Exercise aim:
Show each line from the records below in which the word "angle" occurs.

::::::::::

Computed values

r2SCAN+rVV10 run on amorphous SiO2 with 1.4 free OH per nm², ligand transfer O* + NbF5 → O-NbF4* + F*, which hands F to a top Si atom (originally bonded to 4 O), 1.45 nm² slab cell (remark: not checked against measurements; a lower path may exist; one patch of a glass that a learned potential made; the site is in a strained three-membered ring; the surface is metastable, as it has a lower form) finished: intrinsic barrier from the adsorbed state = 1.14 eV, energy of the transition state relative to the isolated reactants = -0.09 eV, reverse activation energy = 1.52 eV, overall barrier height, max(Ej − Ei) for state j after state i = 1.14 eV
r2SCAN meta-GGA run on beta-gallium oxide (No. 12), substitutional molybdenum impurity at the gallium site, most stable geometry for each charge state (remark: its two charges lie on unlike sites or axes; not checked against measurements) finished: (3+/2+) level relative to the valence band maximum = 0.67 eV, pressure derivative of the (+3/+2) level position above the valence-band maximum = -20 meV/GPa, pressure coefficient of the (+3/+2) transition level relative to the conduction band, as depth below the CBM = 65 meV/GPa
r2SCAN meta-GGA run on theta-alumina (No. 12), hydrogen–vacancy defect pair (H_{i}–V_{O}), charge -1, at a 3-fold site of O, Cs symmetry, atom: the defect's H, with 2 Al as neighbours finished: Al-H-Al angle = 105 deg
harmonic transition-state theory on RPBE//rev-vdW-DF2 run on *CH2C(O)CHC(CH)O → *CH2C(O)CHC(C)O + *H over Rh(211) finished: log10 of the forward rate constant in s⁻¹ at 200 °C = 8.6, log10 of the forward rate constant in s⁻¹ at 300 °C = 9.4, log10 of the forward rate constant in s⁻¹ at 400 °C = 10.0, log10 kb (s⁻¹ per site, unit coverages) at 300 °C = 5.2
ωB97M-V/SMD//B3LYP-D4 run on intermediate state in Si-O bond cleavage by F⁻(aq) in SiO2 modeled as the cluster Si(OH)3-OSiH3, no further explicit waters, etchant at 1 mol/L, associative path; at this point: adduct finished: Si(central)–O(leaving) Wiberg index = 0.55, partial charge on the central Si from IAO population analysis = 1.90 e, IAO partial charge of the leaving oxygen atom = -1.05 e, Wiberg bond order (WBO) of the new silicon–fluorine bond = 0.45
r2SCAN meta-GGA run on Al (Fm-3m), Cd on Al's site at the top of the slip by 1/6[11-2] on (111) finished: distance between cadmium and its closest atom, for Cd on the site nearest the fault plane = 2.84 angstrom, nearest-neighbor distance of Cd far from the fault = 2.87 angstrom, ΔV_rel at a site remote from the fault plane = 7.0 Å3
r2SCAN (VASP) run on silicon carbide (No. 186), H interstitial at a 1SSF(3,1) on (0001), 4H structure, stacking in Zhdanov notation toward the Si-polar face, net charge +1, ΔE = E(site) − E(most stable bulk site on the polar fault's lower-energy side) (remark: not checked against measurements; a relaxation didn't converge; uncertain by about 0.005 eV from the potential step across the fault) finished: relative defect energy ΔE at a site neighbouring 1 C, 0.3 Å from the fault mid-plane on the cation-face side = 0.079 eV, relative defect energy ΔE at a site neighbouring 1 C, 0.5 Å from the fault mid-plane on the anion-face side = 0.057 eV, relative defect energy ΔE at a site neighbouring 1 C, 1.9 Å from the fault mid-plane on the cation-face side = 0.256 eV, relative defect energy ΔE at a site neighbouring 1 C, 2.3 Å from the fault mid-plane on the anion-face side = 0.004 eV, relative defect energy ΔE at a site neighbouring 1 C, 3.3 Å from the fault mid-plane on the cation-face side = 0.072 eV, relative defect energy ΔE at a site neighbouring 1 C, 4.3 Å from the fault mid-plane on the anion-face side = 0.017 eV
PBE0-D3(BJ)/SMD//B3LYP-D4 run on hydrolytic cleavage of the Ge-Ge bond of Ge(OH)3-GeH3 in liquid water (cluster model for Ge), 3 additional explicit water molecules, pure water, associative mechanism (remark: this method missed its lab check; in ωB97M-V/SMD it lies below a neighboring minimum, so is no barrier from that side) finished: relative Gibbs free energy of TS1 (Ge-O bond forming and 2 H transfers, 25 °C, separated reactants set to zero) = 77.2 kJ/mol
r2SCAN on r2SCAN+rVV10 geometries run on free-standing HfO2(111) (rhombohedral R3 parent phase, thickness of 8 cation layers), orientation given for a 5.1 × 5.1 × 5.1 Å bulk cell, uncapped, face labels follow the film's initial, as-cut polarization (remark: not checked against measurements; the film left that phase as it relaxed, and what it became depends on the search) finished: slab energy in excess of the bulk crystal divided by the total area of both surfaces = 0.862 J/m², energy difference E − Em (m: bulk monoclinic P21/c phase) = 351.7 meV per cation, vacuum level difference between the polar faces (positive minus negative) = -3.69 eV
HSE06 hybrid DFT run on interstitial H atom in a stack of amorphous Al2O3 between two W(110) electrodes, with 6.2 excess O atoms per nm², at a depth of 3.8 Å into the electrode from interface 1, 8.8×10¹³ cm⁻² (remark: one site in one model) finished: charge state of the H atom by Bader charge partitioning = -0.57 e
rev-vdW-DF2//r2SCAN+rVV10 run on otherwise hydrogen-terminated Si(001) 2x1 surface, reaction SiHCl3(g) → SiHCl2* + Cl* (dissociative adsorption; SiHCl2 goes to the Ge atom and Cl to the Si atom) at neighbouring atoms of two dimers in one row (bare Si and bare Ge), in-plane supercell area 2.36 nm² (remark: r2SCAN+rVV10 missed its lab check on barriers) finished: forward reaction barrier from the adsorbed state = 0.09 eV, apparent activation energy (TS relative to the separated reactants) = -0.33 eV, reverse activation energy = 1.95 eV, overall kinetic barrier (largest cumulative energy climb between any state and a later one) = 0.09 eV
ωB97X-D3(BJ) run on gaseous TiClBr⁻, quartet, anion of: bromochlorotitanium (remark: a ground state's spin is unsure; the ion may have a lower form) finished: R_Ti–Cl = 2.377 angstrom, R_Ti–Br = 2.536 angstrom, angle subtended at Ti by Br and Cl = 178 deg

::::::::::

Written answer:
r2SCAN meta-GGA run on theta-alumina (No. 12), hydrogen–vacancy defect pair (H_{i}–V_{O}), charge -1, at a 3-fold site of O, Cs symmetry, atom: the defect's H, with 2 Al as neighbours finished: Al-H-Al angle = 105 deg
ωB97X-D3(BJ) run on gaseous TiClBr⁻, quartet, anion of: bromochlorotitanium (remark: a ground state's spin is unsure; the ion may have a lower form) finished: R_Ti–Cl = 2.377 angstrom, R_Ti–Br = 2.536 angstrom, angle subtended at Ti by Br and Cl = 178 deg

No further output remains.